* **TASK DIRECTIONS**
Repeat exactly, please, the opening lines of the data below, through and including the line where "With r²SCAN, we obtain for the (10-10)" sits.
————
First-principles data

With SCAN+rVV10, we obtain for the neutral Li_i defect in Mg2RuFeO6 (space group R3) (40-atom cell) a total spin moment per cell of 31 μB and a maximum local spin moment of 4.106 μB.
With rev-vdW-DF2, we obtain for the neutral Va_Pt defect (3-fold site) in Pt2S3 (space group R-3m) (40-atom cell) a N(E) within ~0.4 eV of EF of 0.254 states/eV per atom.
Calculations on a neutral vanadium-on-Mn antisite in V6MnIn (space group Pm-3) (32-atom cell) with MS-PBEl yield a N(E) within ~0.4 eV of EF of 1.027 states/eV per atom.
With r²SCAN, we obtain for the (10-10) surface of Sc2Fe3Si (space group P63/mmc) (4.2 Å film) a net magnetization of 1.06 Bohr magnetons per atom.
With BEEF-vdW, we obtain for the N_S defect (site 2 of 3) in Sc5GeS5 (space group C2/m) (1 in 20) (remark: doubtful: it includes the strain energy of another functional's geometry) a substitutional energy of 1.47 eV.
Calculations on the Zr_Sr defect in SrY2Al9 (space group R-3m) (1 in 4) with r²SCAN+SOC yield a substitutional energy of 0.60 eV.
Calculations on the (100) YZrBi surface (space group I4/mmm) (4.3 Å film) with HSE03+SOC yield an electron work function of 3.54 eV.
Calculations on Ti2InGa (space group P4/mmm) with r²SCAN yield a formation energy from the elements of -0.40 eV/atom.
Calculations on the (110) Ba2SrMg surface (space group P4mm) (15.0 Å film) with BEEF-vdW (remark: doubtful: it includes the strain energy of another functional's geometry) yield a surface energy of 0.38 J/m².
Calculations on Cu3Ag2Zn (space group Cmmm) with rMS-RPBEl yield a N(E) within ~0.4 eV of EF of 0.283 states/eV per atom.
Calculations on Mg2Sc3Pd3 (space group P63/mcm) with r²SCAN yield a N(E) within ~0.4 eV of EF of 0.718 states/eV per atom.
Calculations on the neutral Va_Bi defect in Sr2HgPBi (space group P2_1/m) (30-atom cell, from the pure elements) with r²SCAN yield an E_f of 1.70 eV.
Calculations on the (0001) NiCu2 surface (space group P-3m1) (12.2 Å film) with HSE12s (remark: doubtful: the run may have ended in a false, metastable or unconverged electronic or spin state) yield a N(E) within ~0.2 eV of EF of 0.416 states/eV per atom.
With GGA-PBEsol, we obtain for Ag2GeS3 (space group Imm2) a N(E) within ~0.2 eV of EF of 0.095 states/eV per atom.
Calculations on the (111) β-Mg2Si surface (11.0 Å film) with r²SCAN yield an average nearest-neighbor distance ⟨dNN⟩ of 2.704 Å, a height difference between the highest and lowest nuclei in the film of 8.753 Å and a closest atom–atom distance of 2.668 Å.
Calculations on Ba4SrCa3 (space group P4/mmm) with HSE06 yield a N(E) within ~0.4 eV of EF of 1.388 states/eV per atom.
Calculations on Nb2CuAl3 (space group P63/mmc) with HSE06 yield a c33 of 346.9 GPa, a c44 of 117.5 GPa and a Poisson's ratio (Hill) of 0.198.
With GGA-PBEsol, we obtain for the neutral Va_Sr defect (site 1 of 2) in Sr8Sb5Te (space group I-4) (28-atom cell, from the pure elements) an E_f of 3.51 eV.
Calculations on the (110) Sr2RuH6 surface (space group Fm-3m) (5.3 Å film) with TPSS yield a valence band maximum below the vacuum level of 3.77 eV.
With r²SCAN, we obtain for the (110) surface of NaBaHgBi (space group F-43m) (14.1 Å film) a valence band maximum below the vacuum level of 3.43 eV.
Calculations on a neutral Ca vacancy in CaFeOSe (space group Pnma) (32-atom cell) with GGA-PBEsol (remark: doubtful) yield a total spin moment per cell of 0.255 μB and a maximum local spin moment of 3.018 μB.
With r²SCAN, we obtain for La2IrNi4Sb3 (space group P-4m2) a cell length a of 4.338 Å and a c-axis lattice parameter of 10.23 Å.
Calculations on CaYAl2Si2 (space group C2/m) with r²SCAN yield a cell length a of 7.211 Å, a unit-cell parameter b of 4.154 Å, a c-axis lattice parameter of 8.506 Å, a theoretical density of 3.117 g/cm3, an average nearest-neighbor distance ⟨dNN⟩ of 2.668 Å and an average distance from Y to its 12 nearest neighbors of 3.175 Å.
With PBE0, we obtain for GeSb2Te4 (space group R3m) (remark: doubtful) a calculated widest band gap in the vicinity of the Fermi level of 1.178 eV and a calculated HOMO-LUMO gap of 1.178 eV.
Calculations on Ni substituting for Nb in A15 Nb3Si (space group Pm-3n) (1 in 24) with HSE06 yield a substitutional energy of -0.08 eV.
Calculations on the neutral Va_Al defect in Hf5AlSn2 (space group C2/c) (32-atom cell, from the pure elements) with MS-PBEl (remark: doubtful: it includes the strain energy of another functional's geometry) yield an E_f of 3.68 eV.
Calculations on the neutral Zr_Ir defect in ZrNbMoIr (space group F-43m) (32-atom cell, from the pure elements) with optB88-vdW (remark: doubtful: it includes the strain energy of another functional's geometry) yield an E_f of 2.29 eV.
Calculations on the (010) Fe5Ni surface (space group C2/m) (7.3 Å film) with GGA-PBEsol (remark: not the ground state) yield an average nearest-neighbor distance ⟨dNN⟩ of 2.414 Å, a height difference between the highest and lowest nuclei in the film of 6.350 Å and a closest atom–atom distance of 2.399 Å.
With MACE-MPA-0 (machine-learned potential), we obtain for Lu5ScZn5Si (space group Cmm2) a formation energy from the elements of -0.40 eV/atom.
With HISS, we obtain for the (100) MgCoGe surface (space group P4/nmm) (5.8 Å film) (remark: doubtful: it includes the strain energy of another functional's geometry) a surface energy of 1.70 J/m².
Calculations on a neutral Pd-on-Zn antisite in TiPdZnAl (space group F-43m) (32-atom cell, from the pure elements) with MACE-MPA-0 (machine-learned potential) yield an E_f of -1.15 eV.
Calculations on the Ba_La defect (next to 4 Ga and 10 La) in La8FeGa2 (space group P-1) (1 in 24) with GGA-PBEsol yield a substitutional energy of 0.39 eV.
————
* **COMPLETED TASK**
First-principles data

With SCAN+rVV10, we obtain for the neutral Li_i defect in Mg2RuFeO6 (space group R3) (40-atom cell) a total spin moment per cell of 31 μB and a maximum local spin moment of 4.106 μB.
With rev-vdW-DF2, we obtain for the neutral Va_Pt defect (3-fold site) in Pt2S3 (space group R-3m) (40-atom cell) a N(E) within ~0.4 eV of EF of 0.254 states/eV per atom.
Calculations on a neutral vanadium-on-Mn antisite in V6MnIn (space group Pm-3) (32-atom cell) with MS-PBEl yield a N(E) within ~0.4 eV of EF of 1.027 states/eV per atom.
With r²SCAN, we obtain for the (10-10) surface of Sc2Fe3Si (space group P63/mmc) (4.2 Å film) a net magnetization of 1.06 Bohr magnetons per atom.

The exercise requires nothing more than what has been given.